> Problem description
Repeat the data below exactly. Include each line.

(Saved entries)
■ ■ ■ ■ ■ ■ ■

Formula & Method & Remark & Result \\
\hline
amorphous Hf67Te23Mo10 oxide & ML-r2SCAN+rVV10 & a learned potential made the glass & elastic modulus (E) 100 GPa \\
a-Zn0.68W0.22Ge0.1O1.54 & ML-r2SCAN+rVV10 & a learned potential made the glass & formation energy per atom -1.83 eV per atom \\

ML-r²SCAN gives BaNi5Ga3 in P63/mmc an interband ε2 (3 eV) of 8.7.
ML-r²SCAN gives tetragonal ScNb4Cu3Ni24 in P4/mmm an interband ε2 (3 eV) of 18.8.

■ ■ ■ ■ ■ ■ ■

> Reply to the task
Formula & Method & Remark & Result \\
\hline
amorphous Hf67Te23Mo10 oxide & ML-r2SCAN+rVV10 & a learned potential made the glass & elastic modulus (E) 100 GPa \\
a-Zn0.68W0.22Ge0.1O1.54 & ML-r2SCAN+rVV10 & a learned potential made the glass & formation energy per atom -1.83 eV per atom \\

ML-r²SCAN gives BaNi5Ga3 in P63/mmc an interband ε2 (3 eV) of 8.7.
ML-r²SCAN gives tetragonal ScNb4Cu3Ni24 in P4/mmm an interband ε2 (3 eV) of 18.8.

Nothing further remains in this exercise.